Assignment:
Starting at the line that contains "affinity χ 3.77 eV" in the listing below, write out every line word for word until you have written the line that contains "0.0000 eV Å".

Data for this task:
--

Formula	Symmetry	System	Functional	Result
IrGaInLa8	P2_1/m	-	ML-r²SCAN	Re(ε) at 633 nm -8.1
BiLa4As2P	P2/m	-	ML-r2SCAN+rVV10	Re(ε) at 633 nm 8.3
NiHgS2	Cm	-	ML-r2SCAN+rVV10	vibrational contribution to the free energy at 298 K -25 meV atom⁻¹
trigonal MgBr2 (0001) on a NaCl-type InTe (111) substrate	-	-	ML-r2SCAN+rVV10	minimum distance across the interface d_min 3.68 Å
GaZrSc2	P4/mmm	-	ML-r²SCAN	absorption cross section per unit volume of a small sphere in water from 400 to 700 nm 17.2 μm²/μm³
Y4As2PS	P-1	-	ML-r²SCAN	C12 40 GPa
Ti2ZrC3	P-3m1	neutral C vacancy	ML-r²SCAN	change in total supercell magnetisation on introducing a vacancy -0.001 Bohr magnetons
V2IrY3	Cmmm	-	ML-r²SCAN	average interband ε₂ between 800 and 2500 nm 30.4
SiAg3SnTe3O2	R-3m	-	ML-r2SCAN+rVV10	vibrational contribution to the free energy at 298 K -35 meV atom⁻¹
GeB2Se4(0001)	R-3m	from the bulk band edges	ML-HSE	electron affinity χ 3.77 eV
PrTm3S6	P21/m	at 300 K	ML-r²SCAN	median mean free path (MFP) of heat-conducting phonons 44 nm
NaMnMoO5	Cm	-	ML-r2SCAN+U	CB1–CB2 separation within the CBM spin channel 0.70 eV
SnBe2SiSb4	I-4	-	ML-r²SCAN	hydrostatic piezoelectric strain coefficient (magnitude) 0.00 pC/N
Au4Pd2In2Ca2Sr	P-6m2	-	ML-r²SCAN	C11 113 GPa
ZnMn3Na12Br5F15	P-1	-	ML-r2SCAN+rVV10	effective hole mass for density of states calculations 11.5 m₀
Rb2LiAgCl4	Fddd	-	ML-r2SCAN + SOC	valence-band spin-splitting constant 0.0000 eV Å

--

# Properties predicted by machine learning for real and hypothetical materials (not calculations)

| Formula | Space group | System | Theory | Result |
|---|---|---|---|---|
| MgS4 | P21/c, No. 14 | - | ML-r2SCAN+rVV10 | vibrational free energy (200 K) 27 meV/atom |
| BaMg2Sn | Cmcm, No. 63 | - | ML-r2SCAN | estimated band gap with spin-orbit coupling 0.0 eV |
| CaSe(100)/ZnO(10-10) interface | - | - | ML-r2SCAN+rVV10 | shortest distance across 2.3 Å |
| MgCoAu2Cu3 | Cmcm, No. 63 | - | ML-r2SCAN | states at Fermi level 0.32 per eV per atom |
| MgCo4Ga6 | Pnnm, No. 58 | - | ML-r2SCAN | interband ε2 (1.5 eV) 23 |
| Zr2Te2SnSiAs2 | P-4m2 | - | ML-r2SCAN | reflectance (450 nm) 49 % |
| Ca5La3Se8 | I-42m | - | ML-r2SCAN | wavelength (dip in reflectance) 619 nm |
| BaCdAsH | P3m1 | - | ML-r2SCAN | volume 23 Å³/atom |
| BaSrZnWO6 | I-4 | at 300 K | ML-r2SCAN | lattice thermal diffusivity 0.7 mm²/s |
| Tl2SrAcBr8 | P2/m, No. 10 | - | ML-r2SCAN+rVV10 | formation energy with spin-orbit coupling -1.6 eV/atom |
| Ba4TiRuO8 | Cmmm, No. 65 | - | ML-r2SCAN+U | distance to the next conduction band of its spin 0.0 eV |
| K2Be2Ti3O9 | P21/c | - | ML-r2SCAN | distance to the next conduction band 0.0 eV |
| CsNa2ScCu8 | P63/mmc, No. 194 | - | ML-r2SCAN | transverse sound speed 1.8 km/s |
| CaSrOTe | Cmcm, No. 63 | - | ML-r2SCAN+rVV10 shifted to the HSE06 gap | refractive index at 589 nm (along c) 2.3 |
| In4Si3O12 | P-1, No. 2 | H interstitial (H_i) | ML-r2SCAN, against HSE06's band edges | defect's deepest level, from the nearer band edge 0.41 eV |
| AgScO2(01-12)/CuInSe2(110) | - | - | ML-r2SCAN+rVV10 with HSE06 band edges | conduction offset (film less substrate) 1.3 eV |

--

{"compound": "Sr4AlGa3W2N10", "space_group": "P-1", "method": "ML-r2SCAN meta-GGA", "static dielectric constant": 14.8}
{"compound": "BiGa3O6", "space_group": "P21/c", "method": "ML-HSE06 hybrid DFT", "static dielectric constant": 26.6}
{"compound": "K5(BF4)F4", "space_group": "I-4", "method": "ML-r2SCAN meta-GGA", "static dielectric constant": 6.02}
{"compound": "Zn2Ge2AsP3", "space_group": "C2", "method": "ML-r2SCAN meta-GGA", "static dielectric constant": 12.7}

--

Task response:
GeB2Se4(0001)	R-3m	from the bulk band edges	ML-HSE	electron affinity χ 3.77 eV
PrTm3S6	P21/m	at 300 K	ML-r²SCAN	median mean free path (MFP) of heat-conducting phonons 44 nm
NaMnMoO5	Cm	-	ML-r2SCAN+U	CB1–CB2 separation within the CBM spin channel 0.70 eV
SnBe2SiSb4	I-4	-	ML-r²SCAN	hydrostatic piezoelectric strain coefficient (magnitude) 0.00 pC/N
Au4Pd2In2Ca2Sr	P-6m2	-	ML-r²SCAN	C11 113 GPa
ZnMn3Na12Br5F15	P-1	-	ML-r2SCAN+rVV10	effective hole mass for density of states calculations 11.5 m₀
Rb2LiAgCl4	Fddd	-	ML-r2SCAN + SOC	valence-band spin-splitting constant 0.0000 eV Å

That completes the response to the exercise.